> [WHAT THE TASK REQUIRES] How many of the lines below contain the word "aluminum"? Only the number is wanted.

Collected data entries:
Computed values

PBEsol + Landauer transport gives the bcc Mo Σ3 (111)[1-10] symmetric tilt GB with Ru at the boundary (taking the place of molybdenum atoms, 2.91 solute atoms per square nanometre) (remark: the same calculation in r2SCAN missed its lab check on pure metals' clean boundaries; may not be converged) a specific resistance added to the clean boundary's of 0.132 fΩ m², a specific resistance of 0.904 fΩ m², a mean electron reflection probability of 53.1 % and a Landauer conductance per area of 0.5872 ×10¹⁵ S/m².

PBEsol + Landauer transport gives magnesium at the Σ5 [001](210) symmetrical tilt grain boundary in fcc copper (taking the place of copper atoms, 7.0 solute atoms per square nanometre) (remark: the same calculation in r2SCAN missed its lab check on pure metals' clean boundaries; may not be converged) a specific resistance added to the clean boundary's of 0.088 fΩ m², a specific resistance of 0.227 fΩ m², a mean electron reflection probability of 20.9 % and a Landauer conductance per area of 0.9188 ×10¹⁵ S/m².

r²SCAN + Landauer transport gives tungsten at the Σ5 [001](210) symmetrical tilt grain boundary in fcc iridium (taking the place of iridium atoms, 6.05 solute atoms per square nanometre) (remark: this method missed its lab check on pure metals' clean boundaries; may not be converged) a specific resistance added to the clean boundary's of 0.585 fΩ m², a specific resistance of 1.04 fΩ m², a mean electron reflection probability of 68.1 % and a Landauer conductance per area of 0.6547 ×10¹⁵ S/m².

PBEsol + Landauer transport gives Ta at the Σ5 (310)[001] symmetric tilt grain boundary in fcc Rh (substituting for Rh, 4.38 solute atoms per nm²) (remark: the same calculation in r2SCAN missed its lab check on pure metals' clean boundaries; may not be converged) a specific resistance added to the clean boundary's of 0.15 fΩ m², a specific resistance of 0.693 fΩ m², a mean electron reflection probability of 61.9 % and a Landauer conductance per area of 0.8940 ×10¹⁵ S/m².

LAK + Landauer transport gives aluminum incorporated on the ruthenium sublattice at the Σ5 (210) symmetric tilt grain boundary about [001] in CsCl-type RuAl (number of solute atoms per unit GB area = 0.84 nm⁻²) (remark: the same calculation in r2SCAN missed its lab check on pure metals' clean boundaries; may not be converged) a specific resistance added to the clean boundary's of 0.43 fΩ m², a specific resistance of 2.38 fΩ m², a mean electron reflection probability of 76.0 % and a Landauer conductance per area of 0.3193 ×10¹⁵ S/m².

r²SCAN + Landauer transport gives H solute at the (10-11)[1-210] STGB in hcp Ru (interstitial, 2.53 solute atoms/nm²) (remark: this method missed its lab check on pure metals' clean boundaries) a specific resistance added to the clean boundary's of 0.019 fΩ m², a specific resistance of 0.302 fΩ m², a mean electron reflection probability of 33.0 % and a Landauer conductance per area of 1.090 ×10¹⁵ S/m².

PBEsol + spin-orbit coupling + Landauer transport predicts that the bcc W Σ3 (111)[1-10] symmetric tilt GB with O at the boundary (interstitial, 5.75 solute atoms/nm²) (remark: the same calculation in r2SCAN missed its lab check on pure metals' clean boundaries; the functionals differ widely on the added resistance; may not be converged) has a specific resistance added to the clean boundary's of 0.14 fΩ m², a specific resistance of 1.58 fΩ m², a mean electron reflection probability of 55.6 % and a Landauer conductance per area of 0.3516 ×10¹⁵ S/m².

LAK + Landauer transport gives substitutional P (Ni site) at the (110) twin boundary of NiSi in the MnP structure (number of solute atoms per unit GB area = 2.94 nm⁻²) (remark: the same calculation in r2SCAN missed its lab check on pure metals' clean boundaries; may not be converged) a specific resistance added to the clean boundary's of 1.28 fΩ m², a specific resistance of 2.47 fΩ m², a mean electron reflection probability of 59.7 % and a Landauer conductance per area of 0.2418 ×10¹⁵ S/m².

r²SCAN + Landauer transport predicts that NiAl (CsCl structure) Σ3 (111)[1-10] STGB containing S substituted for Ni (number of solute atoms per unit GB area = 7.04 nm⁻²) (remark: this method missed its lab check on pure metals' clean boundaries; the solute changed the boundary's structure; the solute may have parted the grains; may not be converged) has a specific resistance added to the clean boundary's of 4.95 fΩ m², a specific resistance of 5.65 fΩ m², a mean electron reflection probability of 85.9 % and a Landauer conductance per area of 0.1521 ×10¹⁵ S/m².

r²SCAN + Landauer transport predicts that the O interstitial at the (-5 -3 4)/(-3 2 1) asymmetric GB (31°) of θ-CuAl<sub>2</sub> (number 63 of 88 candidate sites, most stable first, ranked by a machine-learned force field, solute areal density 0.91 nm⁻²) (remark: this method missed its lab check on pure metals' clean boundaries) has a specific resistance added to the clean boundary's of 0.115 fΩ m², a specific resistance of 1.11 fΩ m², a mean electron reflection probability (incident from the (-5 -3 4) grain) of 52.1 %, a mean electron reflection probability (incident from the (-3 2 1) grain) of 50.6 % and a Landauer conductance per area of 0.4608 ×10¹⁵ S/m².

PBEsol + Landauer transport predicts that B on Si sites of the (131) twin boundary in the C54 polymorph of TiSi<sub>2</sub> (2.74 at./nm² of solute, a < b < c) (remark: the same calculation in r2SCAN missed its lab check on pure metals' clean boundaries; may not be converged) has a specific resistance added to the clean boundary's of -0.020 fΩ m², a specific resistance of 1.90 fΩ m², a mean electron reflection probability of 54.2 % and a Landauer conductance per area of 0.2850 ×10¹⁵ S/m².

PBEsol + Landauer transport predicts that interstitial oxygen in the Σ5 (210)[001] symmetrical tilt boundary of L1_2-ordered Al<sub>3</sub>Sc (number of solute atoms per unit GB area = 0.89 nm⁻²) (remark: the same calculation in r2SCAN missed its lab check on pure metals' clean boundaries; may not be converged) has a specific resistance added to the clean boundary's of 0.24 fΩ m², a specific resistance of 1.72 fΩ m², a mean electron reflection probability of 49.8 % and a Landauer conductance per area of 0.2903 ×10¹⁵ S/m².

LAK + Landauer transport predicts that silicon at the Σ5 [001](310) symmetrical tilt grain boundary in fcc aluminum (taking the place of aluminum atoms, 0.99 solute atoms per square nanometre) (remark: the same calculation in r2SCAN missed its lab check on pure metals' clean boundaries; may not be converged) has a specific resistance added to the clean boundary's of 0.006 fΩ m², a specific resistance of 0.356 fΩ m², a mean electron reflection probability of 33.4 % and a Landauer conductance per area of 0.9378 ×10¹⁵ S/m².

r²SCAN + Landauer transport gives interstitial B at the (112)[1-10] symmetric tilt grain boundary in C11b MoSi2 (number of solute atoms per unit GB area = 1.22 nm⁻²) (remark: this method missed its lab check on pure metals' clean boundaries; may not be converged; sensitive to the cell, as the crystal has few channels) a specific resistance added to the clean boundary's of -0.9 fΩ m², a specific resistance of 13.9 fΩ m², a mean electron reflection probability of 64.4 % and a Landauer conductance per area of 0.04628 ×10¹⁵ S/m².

> [RESULT OF THE EXERCISE] 2